* _PROBLEM TO WORK ON_: Among the lines below, restate word for word only those from the line with "H2(g) 9.13 eV |" through the line with "(-/2-) 1.12 eV |", with both end lines kept.

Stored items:
| compound | symmetry | system | functional | remark | result |
|---|---|---|---|---|---|
| α-AlF3(01-12) with one extra AlF3 formula unit | - | reaction Al(SCH3)* + F* + CH3SH(g) → Al(SCH3)2* + HF(g) at the added Al atom (originally bonded to 5 F), 1.92 nm² slab cell | HSE06-D3(BJ)//r2SCAN+rVV10 | not checked against measurements | reaction energy of the ligand's uptake 0.33 eV |
| 6-atom copper cluster adsorbed on the (2×1)-reconstructed Si(100) surface passivated by one NH2 and one H per dimer, with all NH2 aligned on one side of the row | - | lowest-energy isomer identified, without surface reaction | r2SCAN+rVV10 | this method missed its lab check; an atom lies within the surface; a larger cell may hold a lower, longer shape; rests on an intact structure that is metastable against reacting with the surface | formation energy per atom with respect to bulk metal 1.12 eV; binding energy per atom relative to free atoms (positive = bound) 3.01 eV; dissociation energy into adsorbed 4-atom and 2-atom clusters 1.10 eV; dissociation energy into adsorbed 3-atom and 3-atom clusters 0.77 eV |
| MoO2Cl2 adsorbed on the fluorinated wurtzite ZnO(10-10) surface with a surface F density of 11.9 nm⁻² | - | coverage 0.75 per nm², reacted: split into MoO2Cl (on F, O and Zn) and Cl (on Zn), 1 Mo-Cl bond opened | HSE06-D3//r2SCAN+rVV10 | not checked against measurements; the surface is metastable, as it has a lower form; other products may be lower | adsorption energy of the reacted state relative to the gas-phase molecule (negative if exothermic) -1.57 eV |
| B3 aluminum phosphide | - | Ge_{Al} defect, defect charge of +1 | DFT (r2SCAN) | - | onsite force constant Φ_ii of the germanium atom along any direction 13.2 eV/Å² |
| CH2CNHCH(a) → CH2CNHC(a) + H(a) on CoSi(100)-Co/Si | - | - | harmonic transition-state theory on r2SCAN+rVV10//rev-vdW-DF2 | the same calculation in rev-vdW-DF2 missed its lab check on barriers; the slab's lower magnetic state isn't used | decadic logarithm of the forward rate coefficient in s⁻¹ at 200 °C 5.7; decadic logarithm of the forward rate coefficient in s⁻¹ at 300 °C 7.0; decadic logarithm of the forward rate coefficient in s⁻¹ at 400 °C 7.9; log10 of the reverse rate constant in s⁻¹ at 300 °C, per site at unit coverages 11.2 |
| previously adsorbate-free (110) face of rutile-structure TiO2 loaded with 0.9 HCl per square nanometer | - | 1.15 nm² slab cell | r2SCAN+rVV10 | sensitive to the slab's thickness | N_broken (back bonds, per cell) 0.0 |
| YSi (yttrium monosilicide) | #63 | Si_{Y} defect, minimum-energy arrangement from the configurations searched | DFT (r2SCAN) | - | ΔV_rel, 96-site supercell -1.4 Å3; Bader charge of the Si antisite atom -0.69 e |
| CCCHCCO_ads on copper (111) | - | - | optB88-vdW//rev-vdW-DF2 | the same calculation in rev-vdW-DF2 missed its lab check | formation energy relative to CH4(g), H2O(g) and H2(g) 9.13 eV |
| hafnon (hafnium silicate) | - | V_{O} defect, μ_tot(q = -1) = 1 μB, μ_tot(q = -2) = 0 μB | HISS | one charge is never the lowest (negative U); the spin is unsure; this method missed its lab check | trap level E_t − E_v (-/2-) 7.09 eV; trap depth E_c − E_t (-/2-) 1.12 eV |
| polar orthorhombic (Pca21) ZrO2 with Ce on 12.5% of the cation sites, with the dopants filling adjacent cation planes in turn, normal to the polar phase's c axis | - | stress-free, Zr28Ce4O64 cell, single domain, axis 1 the long one and 3 along the polarization as counted from fluorite | hybrid DFT (HSE06) | not checked against measurements | piezoelectric charge coefficient (d33) -1.5 pm/V; piezoelectric charge coefficient (d31) -3.9 pm/V; piezoelectric charge coefficient (d32) -3.1 pm/V; piezoelectric charge coefficient (d15) -3.4 pm/V; piezoelectric charge coefficient (d24) 7.6 pm/V; d33,f piezo coefficient of a clamped thin film (c-axis direction) -3.58 pm/V |
| Ag (silver) | #225 | free-standing (111) slab, 1.9 nm thick,, [10-1] transport, 8 ML slab, 300 K | DFT (r2SCAN) | not checked against measurements | width-normalised ballistic conductance for a chemical potential shift of -0.2 eV 21.6 G₀/nm; width-normalised ballistic conductance for a chemical potential shift of -0.1 eV 21.8 G₀/nm; width-normalised ballistic conductance for a chemical potential shift of +0.1 eV 22.3 G₀/nm; width-normalised ballistic conductance for a chemical potential shift of +0.2 eV 22.6 G₀/nm |
| polar orthorhombic (Pca21) Hf0.5Zr0.5O2 with Yb on 12.5% of the cation sites and compensating vacancies on 3.12% of the O sites | - | stress-free, one quasi-random Hf14Zr14Yb4O62 cell, single domain, axis 1 the long one and 3 along the polarization as counted from fluorite | DFT (r2SCAN) | not checked against measurements; functionals disagree widely | e33 piezoelectric coefficient -0.49 C m⁻² |
| MgO (magnesium oxide) | #225 | shear plane (110), shear direction [1-10], remaining stresses zero | DFT (r2SCAN) | past the first instability in r2SCAN | lowest phonon frequency at 17.5% shear strain (small-supercell wavevectors, translational modes excluded, negative if imaginary) -4.28 THz; lowest phonon frequency at 21% shear strain (small-supercell wavevectors, translational modes excluded, negative if imaginary) -5.66 THz |
| the reaction Al(CH3)2Br* → Al(CH3)2* + Br* on Al-terminated γ-TiAl(110) | - | - | r2SCAN+rVV10//rev-vdW-DF2 | the same calculation in rev-vdW-DF2 missed its lab check; the slab's lower magnetic state isn't used; the top lies below the separated reactants or products | activation barrier relative to the adsorbed reactant 0.12 eV; E_TS − E(gas-phase reactant) -1.39 eV |
| tellurium-doped P6₃mc GaN with 1.39% substitution on the nitrogen sublattice (6.1×10²⁰ dopant atoms/cm³) | - | regularly spaced neutral dopants, constrained to the pristine r2SCAN cell, no SO coupling | DFT (r2SCAN) | not checked against measurements | band velocity at E_F normalised to the undoped value after correction for band folding by the dopant array 0.99; spectral weight retained by the unfolded band at E_F 94 %; site-projected band weight on Te (Fermi surface) 0.5 %; replaced-atom character of the undoped band at the Fermi surface 0.9 % |
| F_i in a-Ga-Zn-O (Ga:Zn = 1:1) | - | net charge -1, threefold-coordinated fluoride, F–Zn distances 1.97, 2.08, 2.25 Å | DFT (r2SCAN) | a learned potential made the glass | highest defect-mode frequency in the harmonic, fixed-host approximation 437 cm⁻¹; Bader charge on that F atom -0.80 e |
| gas-phase dissociative electron attachment e⁻ + tBuNHNH2 → (CH3)3CNNH2 + H⁻ | - | parent molecule: tert-butylhydrazine | PBE0-D3(BJ)//ωB97X-D3(BJ) | not checked against measurements | 0 K thermochemical threshold energy 2.62 eV |
| Nb (niobium) | #229 | free-standing [100] nanowire (d = 0.79 nm), 9 atoms per unit cell | RPBE on rescaled r2SCAN geometries | not checked against measurements | energy ΔE above the bulk crystalline phase (T = 0 K) 1.235 eV/atom; surface excess energy based on nominal area at 0 K 2.12 J/m^2 |
| amorphous oxide with a metal composition of In:Ga:Zn = 3:1:2 | - | O atom (neighbours Zn at 1.92 Å (which has 4 O), Zn at 2.08 Å (4 O), In at 2.17 Å (6 O), In at 2.24 Å (5 O); 1.94 Å from the defect) at an O vacancy (charge +2; the missing O was bonded to 2 In and 1 Zn; nearest metals Zn at 2.0 Å, In at 2.3 Å, In at 2.6 Å, Ga at 3.2 Å and Zn at 3.3 Å) | r2SCAN with a full core hole | such values missed their lab check; a learned potential made the glass | shift in the O K-edge absorption threshold with respect to the same atom without the defect 0.55 eV; O K-edge absorption centroid shift relative to the same atom without the defect -0.13 eV |
| amorphous Al2O3 with 7.2×10¹⁴ OH/cm² | - | MoO2Cl2 adsorbed on a full inhibitor layer of (diethylamino)trimethylsilane (bound by SiMe3(NEt2) + H* → SiC3H9* + C4H11N; 2.7 per nm²), less one molecule per cell,, in-plane cell area 1.11 nm² | r2SCAN+rVV10 | one patch of a glass that a learned potential made; the slab has a lower form | minimum Mo(molecule)–O(surface) distance 2.24 Å; minimum O(molecule)–Al(surface) distance 2.00 Å; precursor Mo height above the top non-hydrogen atom of the undisturbed layer -1.5 Å; net Bader charge on the adsorbed molecule -0.22 e |
| clean RuAl(110) surface | - | surface Ru atom (bonded to 6 Al and 4 Ru, and to Cl of the adsorbate; level with the adsorbate-free surface's top heavy atom) beside intact adsorbed WOCl4, adsorbate coverage of 1.00 per nm² | r2SCAN ΔSCF on r2SCAN+rVV10 geometries | its lab check passed, but had no case like this; at best metastable, as a reacted form is lower | binding energy offset of the ruthenium 3d5/2 photoemission peak from the substrate's own peak -0.11 eV; initial-state contribution to the substrate-referenced ruthenium 3d5/2 binding-energy shift -0.02 eV; Ru 3d5/2 XPS shift due to final-state effects, measured from the substrate's own peak -0.09 eV |
| an interstitial O2 molecule in amorphous In2O3 | - | at a site beside a void where it rests at charge 0 as a triplet O2 molecule, with O bonded to In at 2.50 Å, and O bonded to no metal | hybrid DFT (HSE06) | a learned potential made the glass; not checked against measurements, and a related check on crystals missed; one site in one model; includes a lasting rearrangement of the glass | effective correlation energy U_eff 0.92 eV |
| binding of C3H5NO2S²⁻ to [Cu(H2O)4]⁺ in water to give [Cu(C3H5NO2S)(H2O)]⁻ and 3 H2O | - | ligand, in any protonation state: L-cysteinate | r2SCAN-D4/SMD//B3LYP-D4 with no outer waters | the same calculation in ωB97M-V/SMD missed its lab check; the method's mean absolute error on like measurements is 8.8 log units | log10 of the complex formation constant at 25 °C 26.5 |
| gaseous NbBr | - | name: niobium monobromide | binary-encounter-Bethe (BEB) theory on Hartree-Fock orbitals with an ωB97M-V threshold | not checked against measurements; Hartree-Fock's electronic state may differ from DFT's | σ_ion (total, electron impact, 8 eV) 0.160 Å²; σ_ion (total, electron impact, 10 eV) 0.706 Å²; σ_ion (total, electron impact, 12 eV) 1.76 Å²; σ_ion (total, electron impact, 15 eV) 3.81 Å²; σ_ion (total, electron impact, 20 eV) 6.30 Å²; σ_ion (total, electron impact, 30 eV) 8.82 Å² |
| palladium cluster containing 5 atoms on alpha-cristobalite SiO2(101), single silanol density 4.9 per nm² | - | lowest-energy isomer identified, without surface reaction | r2SCAN+rVV10 | this method missed its lab check; may include a change of the surface itself; the program warned about an electronic state; this method wrongly makes the bulk metal magnetic | formation energy per atom with respect to bulk metal 2.04 eV |
| Ir(PF3)2⁺ + PF3⁻ channel in the electron-impact ion-pair dissociation of gas-phase Ir(PF3)3 | - | - | B2GP-PLYP-D3(BJ)//ωB97X-D3(BJ) | not checked against measurements | 0 K thermochemical threshold energy 9.88 eV |
| a parallel bilayer of MoS2 in AbA BcB stacking | - | at +2% biaxial strain, sites lettered from the bottom, anions in capitals | HSE06 on r2SCAN+rVV10 geometries | not checked against measurements | computed band gap 1.22 eV |
| water attack on the SiN_x model cluster SiF3-NHSiH3 in the aqueous phase with rupture of the Si–N bond | - | pure water, 3 explicit water molecules added, via the associative pathway | ωB97M-V/C-PCM//B3LYP-D4 | this method missed its lab check; ωB97M-V's Si-N barriers are far below those from measured etch rates | free energy of activation ΔG_act (25 °C, max. rise from reactants or any prior minimum) 31.2 kJ mol⁻¹; log10 k (Eyring, per bond, k in s⁻¹, 25 °C, pure water) 7.3 |
| a-Si3N4 surface model with 4.3 NH2 sites and 4.3 NH sites per nm² | - | etch step (*N)3Si(NH2) + HF(g) → (*N)2SiF(NH2) + *NH (HF breaking the Si-N back bond), scission of the 1.77 Å bond at the Si with starting Si-N bonds of 1.72, 1.75, 1.77 and 1.77 Å, in-plane cell area 1.16 nm² | r2SCAN+rVV10 | one patch of a glass that a learned potential made; one site of one small amorphous model; the saddle covers only a later part of the step; the surface is metastable, as it has a lower form | ZPE correction to the activation energy from the adsorbed state 0.03 eV; ZPE correction to the transition-state energy relative to the separated reactants 0.12 eV |
| phosphosilicate glass (P/Si molar ratio 0.125, simulated as Si32P4O74) | - | one He atom, guest in the most stable position of one cell, its centre 3.04 Å from the nearest atom of the empty glass, nearest guest–host pair He–O at 3.05 Å | r2SCAN+rVV10 | not checked against measurements; the glass is a bond-switching model | E_sol (vs. free gas, < 0 if bound) -0.04 eV; E_sol(with ZPE) − E_sol(without ZPE) 0.01 eV |
| 4-atom Ta nucleus on a Ru(0001) substrate | - | lowest-energy 3D or upright configuration | r2SCAN+rVV10 | - | smallest Ta-Ta separation within the cluster 2.55 Å; minimum distance to surface Ru atoms 2.52 Å; cluster charge by Bader (QTAIM) partitioning 2.11 e; net spin magnetization of the cluster by Hirshfeld partitioning 1.1 Bohr magnetons; cluster/support interaction energy with the isolated cluster kept at its adsorbed geometry (positive for attraction) 15.70 eV |
| amorphous In-Ga-Zn oxide (In:Ga:Zn = 4:1:1) | - | O atom (bonded to 3 In; to 4 In without the defect; 3.33 Å from the defect) at an O vacancy holding one H (charge +1; as H on metal; the missing O was bonded to 4 In; nearest metals In at 2.0 Å, In at 2.3 Å, In at 2.6 Å, In at 2.6 Å and In at 3.5 Å) | DFT (r2SCAN) | such values missed their lab check; a learned potential made the glass | ¹⁷O quadrupolar coupling constant C_Q -1.66 MHz; asymmetry parameter of the nuclear quadrupole interaction 0.60 |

* _SOLUTION_:
| CCCHCCO_ads on copper (111) | - | - | optB88-vdW//rev-vdW-DF2 | the same calculation in rev-vdW-DF2 missed its lab check | formation energy relative to CH4(g), H2O(g) and H2(g) 9.13 eV |
| hafnon (hafnium silicate) | - | V_{O} defect, μ_tot(q = -1) = 1 μB, μ_tot(q = -2) = 0 μB | HISS | one charge is never the lowest (negative U); the spin is unsure; this method missed its lab check | trap level E_t − E_v (-/2-) 7.09 eV; trap depth E_c − E_t (-/2-) 1.12 eV |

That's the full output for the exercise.